> _EXERCISE DESCRIPTION_
Write the entries out in full, matching them exactly.

*** Opening RECORDS ***

{"compound": "monoclinic Cs4BrClF2", "space_group": "P2/m", "method": "hybrid DFT (HSE06)", "computed least direct gap [eV]": 5.87, "computed band gap with spin-orbit coupling [eV]": 5.78}
{"compound": "Ba4Bi3FeO12", "space_group": "Im-3m", "method": "r2SCAN+U", "sizes of spin moments (with spin-orbit coupling, Fe) [μB]": 3.92, "net spin moment (with spin-orbit coupling) [μB per formula unit]": 4.47}
{"compound": "rhombohedral La2CSe", "space_group": "R-3m", "method": "DFT (r2SCAN)", "sunlight absorbed by an opaque piece [%]": 70, "daylight through a 10 nm film [%]": 60, "width of hyperbolic range [eV]": 0.00, "mean interband ε2 from 800 to 2500 nm": 7.5}
{"compound": "triclinic C11H7NO6", "space_group": "P-1", "method": "r2SCAN+rVV10", "mean Bader charge (C) [e]": 0.41, "mean Bader charge (H) [e]": 0.11, "mean Bader charge (O) [e]": -0.95, "mean Bader charge (N) [e]": 0.36}
{"compound": "orthorhombic NpBi2YO8", "space_group": "Cmmm", "method": "r2SCAN shifted to the HSE06 gap", "refractive index at long wavelengths": 2.31, "electronic permittivity": 5.35, "refractive index at 589 nm": 2.52, "birefringence at long wavelengths": 0.005, "birefringence at 589 nm": 0.151, "onset of direct absorption at 1 per μm [eV]": 2.46}
{"compound": "tetragonal TaSe4", "space_group": "P4/mcc", "method": "DFT (r2SCAN)", "width of hyperbolic range [eV]": 0.32, "mean interband ε2 from 800 to 2500 nm": 5.6}
{"compound": "Ba3Fe2Ta6O21", "space_group": "C2/c", "method": "r2SCAN+U", "electrons per atom (filled shells, O 2p)": 5.0, "band centre from the valence band top (filled shells, O 2p) [eV]": -2.46}
{"compound": "trigonal Ac2SiBr2", "space_group": "P-3m1", "method": "r2SCAN+rVV10", "formation energy [eV per atom]": -1.60}
{"compound": "tetragonal LiSiBO4", "space_group": "I-4", "method": "hybrid DFT (HSE06)", "computed least direct gap [eV]": 9.09, "computed band gap with spin-orbit coupling [eV]": 8.59}
{"compound": "rhombohedral PtPd2Mg4", "space_group": "R-3m", "method": "DFT (r2SCAN)", "width of hyperbolic range [eV]": 0.00, "mean interband ε2 from 800 to 2500 nm": 38}
{"compound": "tetragonal Sn2AlHf5", "space_group": "I4/mcm", "method": "DFT (r2SCAN)", "field gradient Vzz (Al) [×10²¹ V/m²]": 1.37, "field gradient's asymmetry (Al)": 0.00, "quadrupole coupling size (Al) [MHz]": 4.86, "highest NQR line (Al) [MHz]": 1.46, "field gradient Vzz (Sn) [×10²¹ V/m²]": 12.2, "field gradient's asymmetry (Sn)": 0.92}
{"compound": "tetragonal Au2Cu5Pd", "space_group": "I4/mmm", "method": "DFT (r2SCAN)", "unscreened plasma energy of free electrons [eV]": 7.10, "least unscreened plasma energy over polarisations [eV]": 6.76, "plasmonic quality −ε1/ε2 at 633 nm": 0.86, "sunlight absorbed by an opaque piece [%]": 27, "daylight through a 10 nm film [%]": 31, "width of hyperbolic range [eV]": 0.00}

*** Closing RECORDS ***

> _RESPONSE TO THIS EXERCISE_
{"compound": "monoclinic Cs4BrClF2", "space_group": "P2/m", "method": "hybrid DFT (HSE06)", "computed least direct gap [eV]": 5.87, "computed band gap with spin-orbit coupling [eV]": 5.78}
{"compound": "Ba4Bi3FeO12", "space_group": "Im-3m", "method": "r2SCAN+U", "sizes of spin moments (with spin-orbit coupling, Fe) [μB]": 3.92, "net spin moment (with spin-orbit coupling) [μB per formula unit]": 4.47}
{"compound": "rhombohedral La2CSe", "space_group": "R-3m", "method": "DFT (r2SCAN)", "sunlight absorbed by an opaque piece [%]": 70, "daylight through a 10 nm film [%]": 60, "width of hyperbolic range [eV]": 0.00, "mean interband ε2 from 800 to 2500 nm": 7.5}
{"compound": "triclinic C11H7NO6", "space_group": "P-1", "method": "r2SCAN+rVV10", "mean Bader charge (C) [e]": 0.41, "mean Bader charge (H) [e]": 0.11, "mean Bader charge (O) [e]": -0.95, "mean Bader charge (N) [e]": 0.36}
{"compound": "orthorhombic NpBi2YO8", "space_group": "Cmmm", "method": "r2SCAN shifted to the HSE06 gap", "refractive index at long wavelengths": 2.31, "electronic permittivity": 5.35, "refractive index at 589 nm": 2.52, "birefringence at long wavelengths": 0.005, "birefringence at 589 nm": 0.151, "onset of direct absorption at 1 per μm [eV]": 2.46}
{"compound": "tetragonal TaSe4", "space_group": "P4/mcc", "method": "DFT (r2SCAN)", "width of hyperbolic range [eV]": 0.32, "mean interband ε2 from 800 to 2500 nm": 5.6}
{"compound": "Ba3Fe2Ta6O21", "space_group": "C2/c", "method": "r2SCAN+U", "electrons per atom (filled shells, O 2p)": 5.0, "band centre from the valence band top (filled shells, O 2p) [eV]": -2.46}
{"compound": "trigonal Ac2SiBr2", "space_group": "P-3m1", "method": "r2SCAN+rVV10", "formation energy [eV per atom]": -1.60}
{"compound": "tetragonal LiSiBO4", "space_group": "I-4", "method": "hybrid DFT (HSE06)", "computed least direct gap [eV]": 9.09, "computed band gap with spin-orbit coupling [eV]": 8.59}
{"compound": "rhombohedral PtPd2Mg4", "space_group": "R-3m", "method": "DFT (r2SCAN)", "width of hyperbolic range [eV]": 0.00, "mean interband ε2 from 800 to 2500 nm": 38}
{"compound": "tetragonal Sn2AlHf5", "space_group": "I4/mcm", "method": "DFT (r2SCAN)", "field gradient Vzz (Al) [×10²¹ V/m²]": 1.37, "field gradient's asymmetry (Al)": 0.00, "quadrupole coupling size (Al) [MHz]": 4.86, "highest NQR line (Al) [MHz]": 1.46, "field gradient Vzz (Sn) [×10²¹ V/m²]": 12.2, "field gradient's asymmetry (Sn)": 0.92}
{"compound": "tetragonal Au2Cu5Pd", "space_group": "I4/mmm", "method": "DFT (r2SCAN)", "unscreened plasma energy of free electrons [eV]": 7.10, "least unscreened plasma energy over polarisations [eV]": 6.76, "plasmonic quality −ε1/ε2 at 633 nm": 0.86, "sunlight absorbed by an opaque piece [%]": 27, "daylight through a 10 nm film [%]": 31, "width of hyperbolic range [eV]": 0.00}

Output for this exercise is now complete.